▶ YOUR ASSIGNMENT: Wherever "orthorhombic" appears in a line of the records below, count that line, and report only the number.

▶ TASK DATA:
DFT results

one-shot HSE06 on r2SCAN+rVV10 orbitals and geometries predicts that a free-standing (100) film of 2 cation layers cut from polar orthorhombic (Pca21) HfO2 (polar axis c, with 2 H2O taken up on each face per 25 Å² cell) (remark: not checked against measurements) has a relative energy (references: bulk monoclinic P21/c and free H<sub>2</sub>O, 0 K) of 91.4 meV per cation and a polymorph energy of the bulk from which the slab was cut, measured from the monoclinic (P21/c) bulk of 71.9 meV per cation.
LDA on r2SCAN+rVV10 geometries predicts that a free-standing (100) slab of monoclinic (P21/c) Hf<sub>0.5</sub>Zr<sub>0.5</sub>O<sub>2</sub> with 6 cation layers (alternating Hf/Zr layers, coverage of 1 H<sub>2</sub>O per 27 Å² surface cell on each side) (remark: not checked against measurements) has a relative energy (references: bulk monoclinic P21/c and free H<sub>2</sub>O, 0 K) of 189.2 meV per cation.
LDA on r2SCAN+rVV10 geometries predicts that a free-standing (011) slab of monoclinic (P21/c) ZrO<sub>2</sub> with 8 cation layers (H<sub>2</sub>O coverage of 5 per 38 Å² on each side) (remark: not checked against measurements) has a relative energy (references: bulk monoclinic P21/c and free H<sub>2</sub>O, 0 K) of -435.4 meV per cation.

GaPtTi [P6₃/mmc], Ta at the Ti position (Ta(Ti)), substituted fraction x = 1/12; r2SCAN-L (remark: doubtful: it includes the strain energy of another functional's geometry); substitutional energy 0.9 eV
ordered BeSe₀.₂₅Te₀.₇₅ [P4̄m2], P at the Te position (P(Te)) (site 1 of 2), substituted fraction x = 1/24; r2SCAN meta-GGA; substitutional energy 1.1 eV
Sn₂CdPbSe₄ [P1̄], In at the Pb position (In(Pb)), substituted fraction x = 1/4; HSE06 hybrid DFT; substitutional energy 0.5 eV
Sc₄As₃Te [P6₃/mmc], Pb at the As position (Pb(As)) (site 1 of 2), substituted fraction x = 1/18; DFT (PBEsol); substitutional energy 2.6 eV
[HSE] LiSiBO4 in I-4, tetragonal: magnetic moment = 0.00 μB per atom
[r2SCAN+U] MnBr3 in R-3c: magnetic moment = 1.00 μB per atom
[r²SCAN] lithium gadolinium sulfide LiGdS2 in R-3m, rhombohedral: calculated least direct gap = 2.33 eV
[HSE] hausmannite (Mn3O4): calculated band gap = 2.93 eV
[r2SCAN+rVV10] cesium mercury selenide Cs2Hg3Se4 in Ibam, orthorhombic: bulk modulus = 25 GPa
[r²SCAN] YNi3Al2 intermetallic in P6/mmm, hexagonal: formation energy = -0.60 eV per atom
[r2SCAN+rVV10] Mg2PoTe in P-6m2: volume = 27.2 Å³ per atom
[r²SCAN] NaBa4CuO4(CO3)2 in I-42m, tetragonal: shear modulus = 35 GPa, Young's modulus = 91 GPa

Simulation summary

DFT (r2SCAN) predicts that YTiSbO6 (#163) has a volume of 12.5 Å³/atom.
DFT (r2SCAN) gives Ag2HgSe2 (#14) a volume of 23.0 Å³/atom.
optB86b-vdW predicts that LaSbOTe2 (P4/nmm) has a volume of 28.0 Å³/atom.
DFT (r2SCAN) gives Rb2InGe4As7 (#8) a volume of 30.2 Å³/atom.
DFT (r2SCAN) predicts that Zr7Ta8WC16 (#2) has a volume of 11.8 Å³/atom.
DFT (r2SCAN) predicts that TbNi2Ge2 (#139) has a volume of 15.9 Å³/atom.
DFT (r2SCAN) gives NiPd3 (#221) a volume of 14.0 Å³/atom.
DFT (r2SCAN) gives Na4SeO5 (#2) a volume of 12.1 Å³/atom.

▶ WRITTEN RESPONSE: 2